= PROBLEM STATEMENT =
From the records below, print exactly the lines starting at the one containing "Ca₂Ni₃AgSb₄; P4̄m2; neutral" and ending at the one containing "Hf₆RhSn₂; P6̄2m; neutral", ends included, and nothing else.
[SUPPLIED DATA — start]
Crystal; Space group; Case; Functional; Remark; Defect formation energy [eV]
Ca₂Ni₃AgSb₄; P4̄m2; neutral antimony vacancy (site 2 of 3), pure-element reservoirs, 30-atom supercell; GGA-PBEsol; -; 1.51
ScInN₂; C2/c; neutral nitrogen self-interstitial, pure-element reservoirs, 32-atom supercell; HSE06; doubtful: it includes the strain energy of another functional's geometry; 3.86
In₂GaAl₃Sb₆; Pmm2; neutral indium vacancy, pure-element reservoirs, 48-atom supercell; r²SCAN+rVV10; doubtful; 2.50
Ba₄SrAu₂O₈; I4/mmm; neutral barium self-interstitial, pure-element reservoirs, 30-atom supercell; HSE06; doubtful: it includes the strain energy of another functional's geometry; 0.56
Hf₆RhSn₂; P6̄2m; neutral hafnium-on-tin antisite defect, pure-element reservoirs, 27-atom supercell; HSE06; doubtful: it includes the strain energy of another functional's geometry; 1.63
ScIn6GaN8; C2/m; neutral Ga-on-In antisite (site 2 of 3), 32-atom cell, from the pure elements; r²SCAN; doubtful: the cells may differ in a second way, such as a distortion that only some of them made, so their differences needn't come from the stated change; -0.11
SrNb₆Sn₆; P6/mmm; neutral tin vacancy (site 2 of 3), pure-element reservoirs, 26-atom supercell; SevenNet-0 (machine-learned potential); -; 2.46
Cd₅S₂Se₃; Cm; neutral selenium vacancy (site 2 of 3), pure-element reservoirs, 30-atom supercell; GGA-PBEsol; -; 2.57
Fe₄CoPd₂Ni; P4/mmm; neutral nitrogen interstitial defect, pure-element reservoirs, 32-atom supercell; GGA-PBEsol; -; -0.91
TiSn₃S₆Se₂; R3̄m; neutral sulfur vacancy, pure-element reservoirs, 24-atom supercell; HSE06; doubtful: it includes the strain energy of another functional's geometry; 1.08
Cu₃Si; C2/m; neutral copper vacancy (site 2 of 3), 32-atom cell, Cu-rich growth conditions; HSE06; doubtful: it includes the strain energy of another functional's geometry; 0.70
TlCuSe; P4/nmm; neutral Se vacancy, 24-atom cell, from the pure elements; LDA; doubtful: it includes the strain energy of another functional's geometry; 1.75
HfTiMoNi; F-43m; neutral Ni-on-Ti antisite, 32-atom cell, from the pure elements; SevenNet-0 (machine-learned potential); -; 1.20
Zn₃S₂Te; Imm2; neutral zinc vacancy (next to 3 S and 1 Te), pure-element reservoirs, 30-atom supercell; r²SCAN+D3(BJ); -; 3.27
YGa₆; P4/nbm; neutral gallium self-interstitial, 28-atom cell, Ga-rich growth conditions; vdW-DF3-opt1; doubtful: it includes the strain energy of another functional's geometry; 1.15
tungstenite (WS₂); P6₃/mmc; neutral sulfur self-interstitial, 24-atom cell, W-rich growth conditions; r²SCAN+D3(BJ); doubtful: the cells may differ in a second way, such as a distortion that only some of them made, so their differences needn't come from the stated change; 4.43
TaNb5AsP5; P1; neutral P interstitial, 48-atom cell, from the pure elements; MACE-MPA-0 (machine-learned potential); -; 2.04
AgSO₄; P1̄; neutral oxygen vacancy (site 4 of 4), pure-element reservoirs, 36-atom supercell; GGA-PBEsol; -; 1.84
Mo2Rh5Co; Amm2; neutral O interstitial, 32-atom cell, from the pure elements; HSE06; doubtful: it includes the strain energy of another functional's geometry; 0.66
Sn₃Ge₃Si₁₀; Cm; neutral tin vacancy (next to 3 Ge and 1 Sn), pure-element reservoirs, 32-atom supercell; GGA-PBEsol; -; 1.88
AlB₂P₃; P3m1; neutral aluminum-on-phosphorus antisite defect (site 4 of 6), pure-element reservoirs, 36-atom supercell; SCAN+rVV10; doubtful: it includes the strain energy of another functional's geometry; 2.50
Zr₂S; P6₃/mmc; neutral zirconium vacancy, 24-atom cell, S-rich growth conditions; r²SCAN+SOC; doubtful: it includes the strain energy of another functional's geometry; 1.31
Y6Au5Sn; Cmmm; neutral Sn-on-Au antisite (site 2 of 3), 36-atom cell, from the pure elements; rev-vdW-DF2; doubtful: it includes the strain energy of another functional's geometry; 0.73
Ag₂RhCl₆; R3̄; neutral oxygen interstitial defect, pure-element reservoirs, 36-atom supercell; GGA-PBEsol; doubtful: it includes the strain energy of another functional's geometry; 2.16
[SUPPLIED DATA — finish]
= TASK OUTPUT =
Ca₂Ni₃AgSb₄; P4̄m2; neutral antimony vacancy (site 2 of 3), pure-element reservoirs, 30-atom supercell; GGA-PBEsol; -; 1.51
ScInN₂; C2/c; neutral nitrogen self-interstitial, pure-element reservoirs, 32-atom supercell; HSE06; doubtful: it includes the strain energy of another functional's geometry; 3.86
In₂GaAl₃Sb₆; Pmm2; neutral indium vacancy, pure-element reservoirs, 48-atom supercell; r²SCAN+rVV10; doubtful; 2.50
Ba₄SrAu₂O₈; I4/mmm; neutral barium self-interstitial, pure-element reservoirs, 30-atom supercell; HSE06; doubtful: it includes the strain energy of another functional's geometry; 0.56
Hf₆RhSn₂; P6̄2m; neutral hafnium-on-tin antisite defect, pure-element reservoirs, 27-atom supercell; HSE06; doubtful: it includes the strain energy of another functional's geometry; 1.63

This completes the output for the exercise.